What is required
The answer must consist of each line below that holds the word "theory", copied as it stands.

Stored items

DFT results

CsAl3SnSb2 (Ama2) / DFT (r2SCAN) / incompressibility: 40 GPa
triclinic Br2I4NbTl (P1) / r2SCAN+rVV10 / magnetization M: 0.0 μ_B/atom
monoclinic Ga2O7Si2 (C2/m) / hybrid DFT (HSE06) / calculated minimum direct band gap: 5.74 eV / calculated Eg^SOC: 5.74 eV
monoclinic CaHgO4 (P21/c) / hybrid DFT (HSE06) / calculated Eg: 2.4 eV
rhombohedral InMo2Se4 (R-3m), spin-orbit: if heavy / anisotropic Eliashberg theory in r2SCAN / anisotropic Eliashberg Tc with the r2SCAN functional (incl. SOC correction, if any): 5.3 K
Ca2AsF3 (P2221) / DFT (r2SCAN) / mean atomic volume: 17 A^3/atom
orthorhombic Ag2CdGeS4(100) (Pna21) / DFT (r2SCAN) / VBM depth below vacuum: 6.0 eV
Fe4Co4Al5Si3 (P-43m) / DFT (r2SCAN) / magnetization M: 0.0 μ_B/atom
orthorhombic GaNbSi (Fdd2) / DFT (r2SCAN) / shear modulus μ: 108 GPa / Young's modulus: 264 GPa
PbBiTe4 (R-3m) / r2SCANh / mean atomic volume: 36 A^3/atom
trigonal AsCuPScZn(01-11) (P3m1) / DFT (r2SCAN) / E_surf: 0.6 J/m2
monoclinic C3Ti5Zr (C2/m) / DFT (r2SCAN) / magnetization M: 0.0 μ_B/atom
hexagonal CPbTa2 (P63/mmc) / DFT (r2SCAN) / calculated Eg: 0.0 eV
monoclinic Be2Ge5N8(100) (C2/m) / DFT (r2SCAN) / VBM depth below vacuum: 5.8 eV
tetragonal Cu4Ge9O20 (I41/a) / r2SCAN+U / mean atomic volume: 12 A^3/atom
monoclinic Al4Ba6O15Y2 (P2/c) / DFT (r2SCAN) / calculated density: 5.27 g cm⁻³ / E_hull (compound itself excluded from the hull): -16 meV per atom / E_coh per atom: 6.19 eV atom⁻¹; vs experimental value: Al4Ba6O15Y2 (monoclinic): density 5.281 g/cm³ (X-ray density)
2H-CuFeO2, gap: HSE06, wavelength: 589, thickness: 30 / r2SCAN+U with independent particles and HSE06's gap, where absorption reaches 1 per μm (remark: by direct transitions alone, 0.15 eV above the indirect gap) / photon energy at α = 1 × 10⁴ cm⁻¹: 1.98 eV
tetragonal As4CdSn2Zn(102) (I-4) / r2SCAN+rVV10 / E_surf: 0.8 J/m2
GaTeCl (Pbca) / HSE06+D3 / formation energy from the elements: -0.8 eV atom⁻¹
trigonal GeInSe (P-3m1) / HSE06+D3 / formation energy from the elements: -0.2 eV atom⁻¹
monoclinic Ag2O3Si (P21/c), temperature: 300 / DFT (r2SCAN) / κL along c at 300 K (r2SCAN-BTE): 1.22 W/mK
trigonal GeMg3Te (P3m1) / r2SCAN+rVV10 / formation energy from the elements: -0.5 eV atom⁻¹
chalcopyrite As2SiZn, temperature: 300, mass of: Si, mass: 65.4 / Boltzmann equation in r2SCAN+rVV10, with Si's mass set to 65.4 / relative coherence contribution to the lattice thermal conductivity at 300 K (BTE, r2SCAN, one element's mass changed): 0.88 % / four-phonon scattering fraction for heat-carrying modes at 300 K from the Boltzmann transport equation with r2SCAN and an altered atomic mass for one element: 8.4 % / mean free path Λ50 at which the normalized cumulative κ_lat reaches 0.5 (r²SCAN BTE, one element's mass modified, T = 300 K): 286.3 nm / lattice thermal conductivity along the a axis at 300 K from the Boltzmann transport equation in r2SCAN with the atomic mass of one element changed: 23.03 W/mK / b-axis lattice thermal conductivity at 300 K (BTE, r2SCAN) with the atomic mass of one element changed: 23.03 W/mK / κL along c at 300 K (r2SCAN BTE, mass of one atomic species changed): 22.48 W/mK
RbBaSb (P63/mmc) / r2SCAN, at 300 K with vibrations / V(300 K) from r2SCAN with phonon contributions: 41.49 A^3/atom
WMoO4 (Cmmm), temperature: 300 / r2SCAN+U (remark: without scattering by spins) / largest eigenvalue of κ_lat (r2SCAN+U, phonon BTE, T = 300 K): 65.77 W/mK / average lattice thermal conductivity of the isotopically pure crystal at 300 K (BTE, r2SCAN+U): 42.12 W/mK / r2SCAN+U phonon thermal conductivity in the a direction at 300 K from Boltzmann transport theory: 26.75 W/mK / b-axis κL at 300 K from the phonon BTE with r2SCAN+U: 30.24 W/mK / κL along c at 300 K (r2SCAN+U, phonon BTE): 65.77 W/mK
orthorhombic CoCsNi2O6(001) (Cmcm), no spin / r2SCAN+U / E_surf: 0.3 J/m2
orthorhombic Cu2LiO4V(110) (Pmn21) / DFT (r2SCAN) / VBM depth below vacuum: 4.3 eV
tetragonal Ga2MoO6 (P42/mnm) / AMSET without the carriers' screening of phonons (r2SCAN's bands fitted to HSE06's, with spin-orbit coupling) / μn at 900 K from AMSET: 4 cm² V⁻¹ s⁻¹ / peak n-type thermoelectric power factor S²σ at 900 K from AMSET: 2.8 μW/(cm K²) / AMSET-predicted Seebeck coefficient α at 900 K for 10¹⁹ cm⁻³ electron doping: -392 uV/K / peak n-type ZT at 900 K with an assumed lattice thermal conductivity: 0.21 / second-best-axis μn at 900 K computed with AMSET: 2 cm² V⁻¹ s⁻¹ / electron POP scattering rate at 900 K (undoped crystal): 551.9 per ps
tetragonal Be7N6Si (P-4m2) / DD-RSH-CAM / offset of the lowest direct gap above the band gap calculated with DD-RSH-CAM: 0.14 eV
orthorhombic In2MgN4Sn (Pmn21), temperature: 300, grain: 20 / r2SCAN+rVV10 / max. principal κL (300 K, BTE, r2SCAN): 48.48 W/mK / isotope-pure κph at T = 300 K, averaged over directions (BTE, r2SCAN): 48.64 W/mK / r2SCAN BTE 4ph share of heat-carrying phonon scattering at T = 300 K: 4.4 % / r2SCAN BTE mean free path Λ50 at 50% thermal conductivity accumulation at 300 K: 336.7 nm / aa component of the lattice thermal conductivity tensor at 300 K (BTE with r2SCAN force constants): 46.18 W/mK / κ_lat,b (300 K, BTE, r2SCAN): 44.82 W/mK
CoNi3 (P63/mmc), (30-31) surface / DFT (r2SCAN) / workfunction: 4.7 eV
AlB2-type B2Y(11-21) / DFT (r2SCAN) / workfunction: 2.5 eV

Response area
rhombohedral InMo2Se4 (R-3m), spin-orbit: if heavy / anisotropic Eliashberg theory in r2SCAN / anisotropic Eliashberg Tc with the r2SCAN functional (incl. SOC correction, if any): 5.3 K
WMoO4 (Cmmm), temperature: 300 / r2SCAN+U (remark: without scattering by spins) / largest eigenvalue of κ_lat (r2SCAN+U, phonon BTE, T = 300 K): 65.77 W/mK / average lattice thermal conductivity of the isotopically pure crystal at 300 K (BTE, r2SCAN+U): 42.12 W/mK / r2SCAN+U phonon thermal conductivity in the a direction at 300 K from Boltzmann transport theory: 26.75 W/mK / b-axis κL at 300 K from the phonon BTE with r2SCAN+U: 30.24 W/mK / κL along c at 300 K (r2SCAN+U, phonon BTE): 65.77 W/mK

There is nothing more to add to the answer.